- Problem
Could you return every record below without changing a word?

- Records to process
Simulation summary

r²SCAN+U gives Sr₂Mn₂O₅ (Pbam) a bulk modulus of 122 GPa.

r²SCAN+rVV10 predicts that OsIr₂ (P3̄m1) has a bulk modulus of 404 GPa.

r2SCAN meta-GGA predicts that MoIrPd (P2/m) has a bulk modulus of 265 GPa.

r²SCAN+U predicts that Fe₄B₆O₁₃ (I4̄2m) has a bulk modulus of 191 GPa.

r2SCAN meta-GGA gives AlV₂O₄ (Fd3̄m) a bulk modulus of 217 GPa.

r2SCAN meta-GGA gives Hf₄Ga₃ (I4̄3d) a bulk modulus of 120 GPa.

r²SCAN+rVV10 predicts that CaY₂Sb₂Te (I4/mmm) has a bulk modulus of 57 GPa.

r2SCAN meta-GGA predicts that TiVMoN₃ (P6̄) has a bulk modulus of 286 GPa.

r2SCAN meta-GGA predicts that V5Ge3 (I4/mcm) has a bulk modulus of 143 GPa.

r2SCAN meta-GGA gives Fe₃Rh₂Al (P4/mmm) a bulk modulus of 203 GPa.

r2SCAN meta-GGA predicts that Ti₉N₁₁ (P4/mmm) has a bulk modulus of 246 GPa.

r2SCAN meta-GGA gives Y₃Hf₅N₉ (Cm) a bulk modulus of 198 GPa.

r2SCAN meta-GGA gives BiAs₃O₆ (P1̄) a bulk modulus of 19 GPa.

r2SCAN meta-GGA gives CsBa2ReO6 (P21/c) a bulk modulus of 67 GPa.

r2SCAN meta-GGA gives ZrCu₂Cd (Fm3̄m) a bulk modulus of 127 GPa.

r2SCAN meta-GGA predicts that Ir₂AgSn (Fm3̄m) has a bulk modulus of 214 GPa.

r²SCAN+U+rVV10 predicts that GeMoO₅ (P4/n) has a bulk modulus of 55 GPa.

r2SCAN meta-GGA predicts that CoB (cobalt monoboride) (I4₁/amd) has a bulk modulus of 309 GPa.

r2SCAN meta-GGA predicts that LiHoO2 (P21/c) has a bulk modulus of 117 GPa.

r2SCAN meta-GGA predicts that Ba₂Mg₂Zn₂B₃As₄N₃ (P1̄) has a bulk modulus of 52 GPa.

r²SCAN+U gives Ba₂Sr₂NiFeMo₂O₁₂ (Pmmm) a bulk modulus of 145 GPa.

r2SCAN meta-GGA gives Ni₈Al₂Si (P4/mmm) a bulk modulus of 198 GPa.

r²SCAN+D4 predicts that FrLi₂Al₆Sb₃Te₆ (P4̄m2) has a bulk modulus of 36 GPa.

DFT (PBEsol) gives BaSr₂Sc₆Zr₆Sb₆S₃ (Immm) a bulk modulus of 79 GPa.

r²SCAN+rVV10 gives MgIn₄ON₄ (Pmc2₁) a bulk modulus of 136 GPa.

r2SCAN meta-GGA predicts that K₃Pd₈Hg (P3m1) has a bulk modulus of 79 GPa.

r2SCAN meta-GGA predicts that AlTi4N4 (P63/mmc) has a bulk modulus of 248 GPa.

r²SCAN+rVV10 gives CsSc3Zr4N8 (P3m1) a bulk modulus of 184 GPa.

r2SCAN meta-GGA gives Mn₂Ni₃Ga (P6₃/mmc) a bulk modulus of 151 GPa.

r²SCAN+rVV10 predicts that Sr₁₆Ge₃As₂Te₇ (P1) has a bulk modulus of 35 GPa.

r²SCAN+rVV10 predicts that ordered MgSe₀.₇₅S₀.₂₅ (Pm3̄m) has a bulk modulus of 71 GPa.

r2SCAN meta-GGA predicts that HfTaNbC₃ (Imm2) has a bulk modulus of 299 GPa.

- Written reply
Simulation summary

r²SCAN+U gives Sr₂Mn₂O₅ (Pbam) a bulk modulus of 122 GPa.

r²SCAN+rVV10 predicts that OsIr₂ (P3̄m1) has a bulk modulus of 404 GPa.

r2SCAN meta-GGA predicts that MoIrPd (P2/m) has a bulk modulus of 265 GPa.

r²SCAN+U predicts that Fe₄B₆O₁₃ (I4̄2m) has a bulk modulus of 191 GPa.

r2SCAN meta-GGA gives AlV₂O₄ (Fd3̄m) a bulk modulus of 217 GPa.

r2SCAN meta-GGA gives Hf₄Ga₃ (I4̄3d) a bulk modulus of 120 GPa.

r²SCAN+rVV10 predicts that CaY₂Sb₂Te (I4/mmm) has a bulk modulus of 57 GPa.

r2SCAN meta-GGA predicts that TiVMoN₃ (P6̄) has a bulk modulus of 286 GPa.

r2SCAN meta-GGA predicts that V5Ge3 (I4/mcm) has a bulk modulus of 143 GPa.

r2SCAN meta-GGA gives Fe₃Rh₂Al (P4/mmm) a bulk modulus of 203 GPa.

r2SCAN meta-GGA predicts that Ti₉N₁₁ (P4/mmm) has a bulk modulus of 246 GPa.

r2SCAN meta-GGA gives Y₃Hf₅N₉ (Cm) a bulk modulus of 198 GPa.

r2SCAN meta-GGA gives BiAs₃O₆ (P1̄) a bulk modulus of 19 GPa.

r2SCAN meta-GGA gives CsBa2ReO6 (P21/c) a bulk modulus of 67 GPa.

r2SCAN meta-GGA gives ZrCu₂Cd (Fm3̄m) a bulk modulus of 127 GPa.

r2SCAN meta-GGA predicts that Ir₂AgSn (Fm3̄m) has a bulk modulus of 214 GPa.

r²SCAN+U+rVV10 predicts that GeMoO₅ (P4/n) has a bulk modulus of 55 GPa.

r2SCAN meta-GGA predicts that CoB (cobalt monoboride) (I4₁/amd) has a bulk modulus of 309 GPa.

r2SCAN meta-GGA predicts that LiHoO2 (P21/c) has a bulk modulus of 117 GPa.

r2SCAN meta-GGA predicts that Ba₂Mg₂Zn₂B₃As₄N₃ (P1̄) has a bulk modulus of 52 GPa.

r²SCAN+U gives Ba₂Sr₂NiFeMo₂O₁₂ (Pmmm) a bulk modulus of 145 GPa.

r2SCAN meta-GGA gives Ni₈Al₂Si (P4/mmm) a bulk modulus of 198 GPa.

r²SCAN+D4 predicts that FrLi₂Al₆Sb₃Te₆ (P4̄m2) has a bulk modulus of 36 GPa.

DFT (PBEsol) gives BaSr₂Sc₆Zr₆Sb₆S₃ (Immm) a bulk modulus of 79 GPa.

r²SCAN+rVV10 gives MgIn₄ON₄ (Pmc2₁) a bulk modulus of 136 GPa.

r2SCAN meta-GGA predicts that K₃Pd₈Hg (P3m1) has a bulk modulus of 79 GPa.

r2SCAN meta-GGA predicts that AlTi4N4 (P63/mmc) has a bulk modulus of 248 GPa.

r²SCAN+rVV10 gives CsSc3Zr4N8 (P3m1) a bulk modulus of 184 GPa.

r2SCAN meta-GGA gives Mn₂Ni₃Ga (P6₃/mmc) a bulk modulus of 151 GPa.

r²SCAN+rVV10 predicts that Sr₁₆Ge₃As₂Te₇ (P1) has a bulk modulus of 35 GPa.

r²SCAN+rVV10 predicts that ordered MgSe₀.₇₅S₀.₂₅ (Pm3̄m) has a bulk modulus of 71 GPa.

r2SCAN meta-GGA predicts that HfTaNbC₃ (Imm2) has a bulk modulus of 299 GPa.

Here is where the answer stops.